- **Task**
Beneath this line are the data; copy exactly the part of them that opens with the line containing "modulus E 35 GPa" and closes with the line containing "energy 3.6 eV", and only that part.

- **Provided entries**

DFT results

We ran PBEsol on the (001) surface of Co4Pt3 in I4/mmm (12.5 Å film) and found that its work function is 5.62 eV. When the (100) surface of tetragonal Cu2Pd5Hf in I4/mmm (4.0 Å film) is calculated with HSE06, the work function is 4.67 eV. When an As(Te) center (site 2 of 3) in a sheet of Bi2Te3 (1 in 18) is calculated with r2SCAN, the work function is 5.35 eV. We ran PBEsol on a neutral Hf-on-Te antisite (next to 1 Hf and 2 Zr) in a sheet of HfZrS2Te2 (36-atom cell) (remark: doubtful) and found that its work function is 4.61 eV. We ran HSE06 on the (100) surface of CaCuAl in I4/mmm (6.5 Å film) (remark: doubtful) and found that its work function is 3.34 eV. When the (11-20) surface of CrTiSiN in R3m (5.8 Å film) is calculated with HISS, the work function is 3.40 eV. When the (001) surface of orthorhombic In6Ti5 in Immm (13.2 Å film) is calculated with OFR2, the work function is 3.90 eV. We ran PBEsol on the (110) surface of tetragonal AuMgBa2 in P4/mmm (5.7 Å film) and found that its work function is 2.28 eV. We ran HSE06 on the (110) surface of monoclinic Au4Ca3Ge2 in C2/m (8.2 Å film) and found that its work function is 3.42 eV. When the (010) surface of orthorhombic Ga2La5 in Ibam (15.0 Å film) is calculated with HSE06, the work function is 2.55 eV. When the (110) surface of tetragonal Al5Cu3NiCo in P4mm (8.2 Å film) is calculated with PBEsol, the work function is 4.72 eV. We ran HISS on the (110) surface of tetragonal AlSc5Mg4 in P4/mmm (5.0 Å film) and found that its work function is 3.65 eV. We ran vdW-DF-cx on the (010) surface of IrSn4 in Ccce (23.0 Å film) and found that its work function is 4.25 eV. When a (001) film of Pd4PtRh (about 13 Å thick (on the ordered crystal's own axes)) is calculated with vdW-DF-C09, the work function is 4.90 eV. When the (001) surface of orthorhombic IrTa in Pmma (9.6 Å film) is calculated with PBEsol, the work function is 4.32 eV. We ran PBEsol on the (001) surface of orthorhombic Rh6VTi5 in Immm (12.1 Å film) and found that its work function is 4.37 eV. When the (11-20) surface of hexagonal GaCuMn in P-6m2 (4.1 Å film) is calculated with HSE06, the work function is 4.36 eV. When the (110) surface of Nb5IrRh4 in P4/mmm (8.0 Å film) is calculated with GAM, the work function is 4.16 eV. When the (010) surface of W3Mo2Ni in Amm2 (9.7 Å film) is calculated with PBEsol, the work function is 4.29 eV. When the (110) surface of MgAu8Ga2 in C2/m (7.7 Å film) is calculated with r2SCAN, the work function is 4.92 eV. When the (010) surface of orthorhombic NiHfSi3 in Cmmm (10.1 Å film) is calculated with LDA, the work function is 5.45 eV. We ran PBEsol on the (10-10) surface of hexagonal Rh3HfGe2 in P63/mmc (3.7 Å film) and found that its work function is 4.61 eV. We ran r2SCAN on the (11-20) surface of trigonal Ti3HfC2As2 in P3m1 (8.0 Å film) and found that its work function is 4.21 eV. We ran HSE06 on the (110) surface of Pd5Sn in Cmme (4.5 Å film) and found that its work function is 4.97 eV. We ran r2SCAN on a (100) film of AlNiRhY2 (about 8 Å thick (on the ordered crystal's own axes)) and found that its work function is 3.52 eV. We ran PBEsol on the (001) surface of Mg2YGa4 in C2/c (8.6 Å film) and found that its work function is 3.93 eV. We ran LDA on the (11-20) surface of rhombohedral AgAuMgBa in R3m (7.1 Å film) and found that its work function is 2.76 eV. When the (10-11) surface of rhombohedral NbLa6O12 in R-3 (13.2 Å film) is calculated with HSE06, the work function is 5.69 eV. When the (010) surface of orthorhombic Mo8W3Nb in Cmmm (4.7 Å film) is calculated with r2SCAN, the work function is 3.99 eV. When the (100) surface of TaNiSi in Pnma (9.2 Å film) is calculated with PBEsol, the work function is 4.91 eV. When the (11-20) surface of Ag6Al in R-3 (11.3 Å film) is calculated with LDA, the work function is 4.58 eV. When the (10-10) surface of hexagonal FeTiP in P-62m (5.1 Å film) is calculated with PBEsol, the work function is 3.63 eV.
* * *
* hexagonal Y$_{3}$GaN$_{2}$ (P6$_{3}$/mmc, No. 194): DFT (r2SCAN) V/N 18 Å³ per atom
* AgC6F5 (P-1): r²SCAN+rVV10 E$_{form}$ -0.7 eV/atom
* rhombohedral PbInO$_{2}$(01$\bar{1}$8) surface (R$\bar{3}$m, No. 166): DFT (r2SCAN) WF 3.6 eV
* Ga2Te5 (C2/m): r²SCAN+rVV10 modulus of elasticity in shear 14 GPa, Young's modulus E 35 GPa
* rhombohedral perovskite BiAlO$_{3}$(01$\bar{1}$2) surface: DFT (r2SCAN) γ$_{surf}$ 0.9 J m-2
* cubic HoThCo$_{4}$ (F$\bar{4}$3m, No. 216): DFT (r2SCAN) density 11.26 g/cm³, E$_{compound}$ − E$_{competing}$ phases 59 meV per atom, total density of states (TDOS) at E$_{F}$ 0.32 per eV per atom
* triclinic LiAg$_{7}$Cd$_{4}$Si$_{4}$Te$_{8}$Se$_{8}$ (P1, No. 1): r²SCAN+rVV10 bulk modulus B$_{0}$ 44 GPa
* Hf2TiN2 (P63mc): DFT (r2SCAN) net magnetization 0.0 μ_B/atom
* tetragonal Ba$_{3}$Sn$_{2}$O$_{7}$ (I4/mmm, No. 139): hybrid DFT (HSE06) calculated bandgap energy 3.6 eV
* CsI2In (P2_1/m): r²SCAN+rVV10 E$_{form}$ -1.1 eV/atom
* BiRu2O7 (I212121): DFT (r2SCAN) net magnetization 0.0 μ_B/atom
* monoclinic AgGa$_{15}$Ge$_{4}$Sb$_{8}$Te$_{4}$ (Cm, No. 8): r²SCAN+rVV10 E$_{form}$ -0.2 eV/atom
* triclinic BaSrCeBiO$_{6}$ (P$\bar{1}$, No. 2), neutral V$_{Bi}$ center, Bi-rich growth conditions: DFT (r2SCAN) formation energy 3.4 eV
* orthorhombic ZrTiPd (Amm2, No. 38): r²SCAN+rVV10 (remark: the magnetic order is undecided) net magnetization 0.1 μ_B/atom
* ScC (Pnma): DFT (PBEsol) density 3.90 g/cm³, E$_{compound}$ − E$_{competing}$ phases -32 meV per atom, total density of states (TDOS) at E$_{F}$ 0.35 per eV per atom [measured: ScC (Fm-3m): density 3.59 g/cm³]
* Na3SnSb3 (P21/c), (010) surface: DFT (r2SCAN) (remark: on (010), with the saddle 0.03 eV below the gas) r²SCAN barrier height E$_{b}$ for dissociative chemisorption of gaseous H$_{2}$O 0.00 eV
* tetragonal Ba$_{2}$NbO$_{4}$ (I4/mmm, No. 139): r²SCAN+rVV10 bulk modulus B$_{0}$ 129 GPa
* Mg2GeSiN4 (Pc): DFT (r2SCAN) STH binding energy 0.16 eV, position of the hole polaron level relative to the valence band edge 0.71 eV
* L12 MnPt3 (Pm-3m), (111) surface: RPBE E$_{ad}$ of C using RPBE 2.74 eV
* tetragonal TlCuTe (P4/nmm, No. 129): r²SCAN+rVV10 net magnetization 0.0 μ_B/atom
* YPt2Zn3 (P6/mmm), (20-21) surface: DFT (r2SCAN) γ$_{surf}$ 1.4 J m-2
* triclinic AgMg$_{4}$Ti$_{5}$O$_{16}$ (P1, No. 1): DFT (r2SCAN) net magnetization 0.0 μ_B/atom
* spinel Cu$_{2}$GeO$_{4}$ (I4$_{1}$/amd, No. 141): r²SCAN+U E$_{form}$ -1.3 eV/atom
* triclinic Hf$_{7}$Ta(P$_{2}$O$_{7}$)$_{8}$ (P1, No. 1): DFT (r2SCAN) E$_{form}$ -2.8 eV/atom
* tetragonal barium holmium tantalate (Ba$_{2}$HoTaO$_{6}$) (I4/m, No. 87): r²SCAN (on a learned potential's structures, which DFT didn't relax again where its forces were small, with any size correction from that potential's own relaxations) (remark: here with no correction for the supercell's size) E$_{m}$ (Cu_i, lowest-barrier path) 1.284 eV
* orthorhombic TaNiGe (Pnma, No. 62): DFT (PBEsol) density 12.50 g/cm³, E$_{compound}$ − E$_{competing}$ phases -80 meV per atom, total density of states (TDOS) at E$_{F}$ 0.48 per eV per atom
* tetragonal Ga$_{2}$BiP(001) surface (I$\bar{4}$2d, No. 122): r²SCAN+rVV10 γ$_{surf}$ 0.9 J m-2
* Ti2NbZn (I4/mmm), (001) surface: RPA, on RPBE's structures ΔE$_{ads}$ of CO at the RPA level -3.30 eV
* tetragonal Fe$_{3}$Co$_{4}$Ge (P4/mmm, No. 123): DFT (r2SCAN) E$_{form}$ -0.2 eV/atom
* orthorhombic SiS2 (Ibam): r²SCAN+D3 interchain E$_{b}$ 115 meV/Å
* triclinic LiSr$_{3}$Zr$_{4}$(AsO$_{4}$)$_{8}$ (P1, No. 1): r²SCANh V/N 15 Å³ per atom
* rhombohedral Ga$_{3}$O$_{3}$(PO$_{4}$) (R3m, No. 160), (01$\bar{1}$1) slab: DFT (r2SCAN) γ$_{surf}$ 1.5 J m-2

- **Result for this exercise**
* Ga2Te5 (C2/m): r²SCAN+rVV10 modulus of elasticity in shear 14 GPa, Young's modulus E 35 GPa
* rhombohedral perovskite BiAlO$_{3}$(01$\bar{1}$2) surface: DFT (r2SCAN) γ$_{surf}$ 0.9 J m-2
* cubic HoThCo$_{4}$ (F$\bar{4}$3m, No. 216): DFT (r2SCAN) density 11.26 g/cm³, E$_{compound}$ − E$_{competing}$ phases 59 meV per atom, total density of states (TDOS) at E$_{F}$ 0.32 per eV per atom
* triclinic LiAg$_{7}$Cd$_{4}$Si$_{4}$Te$_{8}$Se$_{8}$ (P1, No. 1): r²SCAN+rVV10 bulk modulus B$_{0}$ 44 GPa
* Hf2TiN2 (P63mc): DFT (r2SCAN) net magnetization 0.0 μ_B/atom
* tetragonal Ba$_{3}$Sn$_{2}$O$_{7}$ (I4/mmm, No. 139): hybrid DFT (HSE06) calculated bandgap energy 3.6 eV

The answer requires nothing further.